Task to complete. Each line below needs to be printed again exactly.

The data.
Simulation summary

DFT (PBEsol) predicts that zirconium monogermanide (No. 63) has an electrical resistivity of a square nanowire 8 nm wide at 300 K of 43.2 uOhm cm. DFT (PBEsol) predicts that BaCo2Ga9 (No. 191) has an electrical resistivity of a square nanowire 8 nm wide at 300 K of 35.8 uOhm cm. DFT (PBEsol) predicts that LaRuBH (No. 129) has an electrical resistivity of a square nanowire 8 nm wide at 300 K of 120.0 uOhm cm. DFT (PBEsol) predicts that Li3In (No. 123) has an electrical resistivity of a square nanowire 8 nm wide at 300 K of 20.4 uOhm cm. DFT (PBEsol) gives LiPt2Cu (Pmm2) an electrical resistivity of a square nanowire 8 nm wide at 300 K of 8.1 uOhm cm. DFT (PBEsol) gives KNaGa2Al2 (P4mm) an electrical resistivity of a square nanowire 8 nm wide at 300 K of 45.2 uOhm cm. DFT (PBEsol) gives ScAsTe (No. 129) an electrical resistivity of a square nanowire 8 nm wide at 300 K of 42.5 uOhm cm. DFT (PBEsol) gives ZrTa2C2 (No. 166) an electrical resistivity of a square nanowire 8 nm wide at 300 K of 40.5 uOhm cm. DFT (PBEsol) gives TaMoN (No. 129) an electrical resistivity of a square nanowire 8 nm wide at 300 K of 22.7 uOhm cm. DFT (PBEsol) predicts that La3GaN (No. 167) has an electrical resistivity of a square nanowire 8 nm wide at 300 K of 76.8 uOhm cm. DFT (PBEsol) gives ThCoIn5 (No. 123) an electrical resistivity of a square nanowire 8 nm wide at 300 K of 25.5 uOhm cm. DFT (PBEsol) predicts that SrMg2Pd2 (I4/mmm) has an electrical resistivity of a square nanowire 8 nm wide at 300 K of 17.2 uOhm cm. DFT (PBEsol) predicts that ThAs (Fm-3m) has an electrical resistivity of a square nanowire 8 nm wide at 300 K of 23.4 uOhm cm. DFT (PBEsol) predicts that LiSr2Pt2 (No. 71) has an electrical resistivity of a square nanowire 8 nm wide at 300 K of 15.4 uOhm cm. DFT (PBEsol) predicts that NiAs-type nickel monoantimonide has an electrical resistivity of a square nanowire 8 nm wide at 300 K of 21.0 uOhm cm. DFT (PBEsol) gives ThPt2 (No. 139) an electrical resistivity of a square nanowire 8 nm wide at 300 K of 18.5 uOhm cm.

Computed values

Within ωB97M-V//r2SCAN+rVV10 with a CCSD(T) cluster correction, the reaction Si2H6(g) + H* → SiH3* + SiH4(g) (exchange with a surface group; the molecule's Si atom gives one of its own H atoms to the leaving group, and takes the surface's) at a surface Si atom on Si(001) surface with a 2×1 surface unit cell and H termination (periodic surface cell, 2.36 nm²) (remark: not checked against measurements) is found to have an adsorption energy before reaction (negative if bound) of -0.47 eV, a reaction energy (from the separated reactants to the separated products) of -0.34 eV, a reaction energy (from the separated reactants to the adsorbed products, before desorption) of -0.53 eV and a desorption energy of the gaseous product of 0.18 eV.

Answer area.
Simulation summary

DFT (PBEsol) predicts that zirconium monogermanide (No. 63) has an electrical resistivity of a square nanowire 8 nm wide at 300 K of 43.2 uOhm cm. DFT (PBEsol) predicts that BaCo2Ga9 (No. 191) has an electrical resistivity of a square nanowire 8 nm wide at 300 K of 35.8 uOhm cm. DFT (PBEsol) predicts that LaRuBH (No. 129) has an electrical resistivity of a square nanowire 8 nm wide at 300 K of 120.0 uOhm cm. DFT (PBEsol) predicts that Li3In (No. 123) has an electrical resistivity of a square nanowire 8 nm wide at 300 K of 20.4 uOhm cm. DFT (PBEsol) gives LiPt2Cu (Pmm2) an electrical resistivity of a square nanowire 8 nm wide at 300 K of 8.1 uOhm cm. DFT (PBEsol) gives KNaGa2Al2 (P4mm) an electrical resistivity of a square nanowire 8 nm wide at 300 K of 45.2 uOhm cm. DFT (PBEsol) gives ScAsTe (No. 129) an electrical resistivity of a square nanowire 8 nm wide at 300 K of 42.5 uOhm cm. DFT (PBEsol) gives ZrTa2C2 (No. 166) an electrical resistivity of a square nanowire 8 nm wide at 300 K of 40.5 uOhm cm. DFT (PBEsol) gives TaMoN (No. 129) an electrical resistivity of a square nanowire 8 nm wide at 300 K of 22.7 uOhm cm. DFT (PBEsol) predicts that La3GaN (No. 167) has an electrical resistivity of a square nanowire 8 nm wide at 300 K of 76.8 uOhm cm. DFT (PBEsol) gives ThCoIn5 (No. 123) an electrical resistivity of a square nanowire 8 nm wide at 300 K of 25.5 uOhm cm. DFT (PBEsol) predicts that SrMg2Pd2 (I4/mmm) has an electrical resistivity of a square nanowire 8 nm wide at 300 K of 17.2 uOhm cm. DFT (PBEsol) predicts that ThAs (Fm-3m) has an electrical resistivity of a square nanowire 8 nm wide at 300 K of 23.4 uOhm cm. DFT (PBEsol) predicts that LiSr2Pt2 (No. 71) has an electrical resistivity of a square nanowire 8 nm wide at 300 K of 15.4 uOhm cm. DFT (PBEsol) predicts that NiAs-type nickel monoantimonide has an electrical resistivity of a square nanowire 8 nm wide at 300 K of 21.0 uOhm cm. DFT (PBEsol) gives ThPt2 (No. 139) an electrical resistivity of a square nanowire 8 nm wide at 300 K of 18.5 uOhm cm.

Computed values

Within ωB97M-V//r2SCAN+rVV10 with a CCSD(T) cluster correction, the reaction Si2H6(g) + H* → SiH3* + SiH4(g) (exchange with a surface group; the molecule's Si atom gives one of its own H atoms to the leaving group, and takes the surface's) at a surface Si atom on Si(001) surface with a 2×1 surface unit cell and H termination (periodic surface cell, 2.36 nm²) (remark: not checked against measurements) is found to have an adsorption energy before reaction (negative if bound) of -0.47 eV, a reaction energy (from the separated reactants to the separated products) of -0.34 eV, a reaction energy (from the separated reactants to the adsorbed products, before desorption) of -0.53 eV and a desorption energy of the gaseous product of 0.18 eV.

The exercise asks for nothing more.